Task prompt -
Give back, unchanged, the line containing "Mn 1.63 3.467 7.045" and every line after it up to the end of the listing.

Input data -
Relaxed surfaces of Mn23C6 (Fm-3m)

Miller indices refer to the conventional cell with roughly a = 10.6 Å. A slab's termination, or an adsorbate's site, needn't be the most stable one. Unless it was free, the lattice is the bulk crystal's, which may come from another functional.

A (111) slab (12 C and 46 Mn atoms, net moment 32.6 μB), relaxed in r2SCAN:
58
Lattice="7.5182 0 0 -3.7591 6.5343 0 0 0 25.1894" pbc="T T F"
Mn 1.63 3.467 7.045
Mn -1.625 3.48 7.06
Mn -0.006 6.258 7.127
Mn 6.139 0.829 7.232
Mn 1.252 0.82 7.304
Mn 3.71 5.046 7.418
C 0.004 2.466 7.775
C -1.827 5.475 7.765
Mn 3.742 2.206 7.94
C 1.708 5.31 7.901
Mn 0.046 4.351 8.727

Answer space -
Mn 1.63 3.467 7.045
Mn -1.625 3.48 7.06
Mn -0.006 6.258 7.127
Mn 6.139 0.829 7.232
Mn 1.252 0.82 7.304
Mn 3.71 5.046 7.418
C 0.004 2.466 7.775
C -1.827 5.475 7.765
Mn 3.742 2.206 7.94
C 1.708 5.31 7.901
Mn 0.046 4.351 8.727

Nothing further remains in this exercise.